=== What you are asked to do ===
Your response should consist of the full data, set down exactly.

=== Recorded information ===
Calculated properties

When the initial uptake of trichloro(cyclopentadienyl)hafnium with no inhibitor on bare Pt(111) vs. a-SiO2 (4.1 OH/nm²) (P_prec = 10 Pa) is calculated with transition-state theory on optB88-vdW//r²SCAN+rVV10 (no better than guessing on published processes) (remark: r2SCAN+rVV10 missed its lab check on sticking probabilities; first steps on ideal surfaces, not a film's selectivity; one patch of a glass that a learned potential made; the slab has a lower form; this approach missed its lab check on selectivity; uptake on Pt(111) may be too high; uptake on SiO2 may be too low), the log10 of the ratio of the uptake rate on Pt(111) to that on SiO2 at 150 °C is 0.2, the log10 of the ratio of the uptake rate on Pt(111) to that on SiO2 at 250 °C is 1.0 and the log10 of the ratio of the uptake rate on Pt(111) to that on SiO2 at 350 °C is 1.5.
Computed values

Compound  Space group  Theory  Result
monoclinic Na₂Fe(SO₄)F₃  P2₁/m  r2SCAN+U  density of states effective mass for electrons 29 mₑ; effective density of states at the conduction band edge at room temperature 3.8e+21 cm^-3; energy of the next same-spin conduction band above the lowest conduction band 0.14 eV; mh* 9.7 mₑ; hole density-of-states effective mass 9.9 mₑ; effective valence band density of states (300 K) 7.8e+20 cm^-3
tetragonal Ag₂MgSiS₄  I-42m  r²SCAN  density of states effective mass for electrons 0.26 mₑ; effective density of states at the conduction band edge at room temperature 3.3e+18 cm^-3; energy distance from the lowest conduction band to the next 1.29 eV; mh* 1.4 mₑ; hole density-of-states effective mass 3.1 mₑ; effective valence band density of states (300 K) 1.4e+20 cm^-3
When GdRhAl (Pnma) is calculated with PBE+U, the calculated band gap on the k-point mesh, which may exceed the true gap (0 if below 0.1 eV) is 0.00 eV. When RbGd₂Ag₃Te₅ (Cmcm) is calculated with PBE+U, the calculated band gap on the k-point mesh, which may exceed the true gap (0 if below 0.1 eV) is 0.96 eV. When TmCo₉Si₄ (I4/mcm) is calculated with DFT (PBE) (remark: 4f levels left out), the calculated band gap on the k-point mesh, which may exceed the true gap (0 if below 0.1 eV) is 0.00 eV. When Tl₂NiAlF₇ (Imma) is calculated with PBE+U, the calculated band gap on the k-point mesh, which may exceed the true gap (0 if below 0.1 eV) is 3.44 eV. When Rb₄NiO₃ (P1̄) is calculated with DFT (r2SCAN), the calculated band gap on the k-point mesh, which may exceed the true gap (0 if below 0.1 eV) is 0.89 eV. We ran DFT (PBE) on Fe₄Co₈GaSi₃ (R3̄m) and found that its calculated band gap on the k-point mesh, which may exceed the true gap (0 if below 0.1 eV) is 0.00 eV. When Ba₂Lu₂Mn₄O₁₁ (Cmmm) is calculated with DFT (r2SCAN), the calculated band gap on the k-point mesh, which may exceed the true gap (0 if below 0.1 eV) is 0.00 eV. We ran PBE+U on BaGdZn (Pnma) and found that its calculated band gap on the k-point mesh, which may exceed the true gap (0 if below 0.1 eV) is 0.00 eV. When Hf₃Mn₂Cu₉P₇ (Amm2) is calculated with DFT (PBE), the calculated band gap on the k-point mesh, which may exceed the true gap (0 if below 0.1 eV) is 0.00 eV. We ran PBE+U on Mn₅MoO₈ (C2) and found that its calculated band gap on the k-point mesh, which may exceed the true gap (0 if below 0.1 eV) is 0.00 eV. We ran DFT (PBE) on DyPt₆Ni₂As₂ (C2/m) (remark: 4f levels left out) and found that its calculated band gap on the k-point mesh, which may exceed the true gap (0 if below 0.1 eV) is 0.00 eV. We ran DFT (r2SCAN) on PbMn3SnO9 (Cc) and found that its calculated band gap on the k-point mesh, which may exceed the true gap (0 if below 0.1 eV) is 0.00 eV.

=== Answer box ===
Calculated properties

When the initial uptake of trichloro(cyclopentadienyl)hafnium with no inhibitor on bare Pt(111) vs. a-SiO2 (4.1 OH/nm²) (P_prec = 10 Pa) is calculated with transition-state theory on optB88-vdW//r²SCAN+rVV10 (no better than guessing on published processes) (remark: r2SCAN+rVV10 missed its lab check on sticking probabilities; first steps on ideal surfaces, not a film's selectivity; one patch of a glass that a learned potential made; the slab has a lower form; this approach missed its lab check on selectivity; uptake on Pt(111) may be too high; uptake on SiO2 may be too low), the log10 of the ratio of the uptake rate on Pt(111) to that on SiO2 at 150 °C is 0.2, the log10 of the ratio of the uptake rate on Pt(111) to that on SiO2 at 250 °C is 1.0 and the log10 of the ratio of the uptake rate on Pt(111) to that on SiO2 at 350 °C is 1.5.
Computed values

Compound  Space group  Theory  Result
monoclinic Na₂Fe(SO₄)F₃  P2₁/m  r2SCAN+U  density of states effective mass for electrons 29 mₑ; effective density of states at the conduction band edge at room temperature 3.8e+21 cm^-3; energy of the next same-spin conduction band above the lowest conduction band 0.14 eV; mh* 9.7 mₑ; hole density-of-states effective mass 9.9 mₑ; effective valence band density of states (300 K) 7.8e+20 cm^-3
tetragonal Ag₂MgSiS₄  I-42m  r²SCAN  density of states effective mass for electrons 0.26 mₑ; effective density of states at the conduction band edge at room temperature 3.3e+18 cm^-3; energy distance from the lowest conduction band to the next 1.29 eV; mh* 1.4 mₑ; hole density-of-states effective mass 3.1 mₑ; effective valence band density of states (300 K) 1.4e+20 cm^-3
When GdRhAl (Pnma) is calculated with PBE+U, the calculated band gap on the k-point mesh, which may exceed the true gap (0 if below 0.1 eV) is 0.00 eV. When RbGd₂Ag₃Te₅ (Cmcm) is calculated with PBE+U, the calculated band gap on the k-point mesh, which may exceed the true gap (0 if below 0.1 eV) is 0.96 eV. When TmCo₉Si₄ (I4/mcm) is calculated with DFT (PBE) (remark: 4f levels left out), the calculated band gap on the k-point mesh, which may exceed the true gap (0 if below 0.1 eV) is 0.00 eV. When Tl₂NiAlF₇ (Imma) is calculated with PBE+U, the calculated band gap on the k-point mesh, which may exceed the true gap (0 if below 0.1 eV) is 3.44 eV. When Rb₄NiO₃ (P1̄) is calculated with DFT (r2SCAN), the calculated band gap on the k-point mesh, which may exceed the true gap (0 if below 0.1 eV) is 0.89 eV. We ran DFT (PBE) on Fe₄Co₈GaSi₃ (R3̄m) and found that its calculated band gap on the k-point mesh, which may exceed the true gap (0 if below 0.1 eV) is 0.00 eV. When Ba₂Lu₂Mn₄O₁₁ (Cmmm) is calculated with DFT (r2SCAN), the calculated band gap on the k-point mesh, which may exceed the true gap (0 if below 0.1 eV) is 0.00 eV. We ran PBE+U on BaGdZn (Pnma) and found that its calculated band gap on the k-point mesh, which may exceed the true gap (0 if below 0.1 eV) is 0.00 eV. When Hf₃Mn₂Cu₉P₇ (Amm2) is calculated with DFT (PBE), the calculated band gap on the k-point mesh, which may exceed the true gap (0 if below 0.1 eV) is 0.00 eV. We ran PBE+U on Mn₅MoO₈ (C2) and found that its calculated band gap on the k-point mesh, which may exceed the true gap (0 if below 0.1 eV) is 0.00 eV. We ran DFT (PBE) on DyPt₆Ni₂As₂ (C2/m) (remark: 4f levels left out) and found that its calculated band gap on the k-point mesh, which may exceed the true gap (0 if below 0.1 eV) is 0.00 eV. We ran DFT (r2SCAN) on PbMn3SnO9 (Cc) and found that its calculated band gap on the k-point mesh, which may exceed the true gap (0 if below 0.1 eV) is 0.00 eV.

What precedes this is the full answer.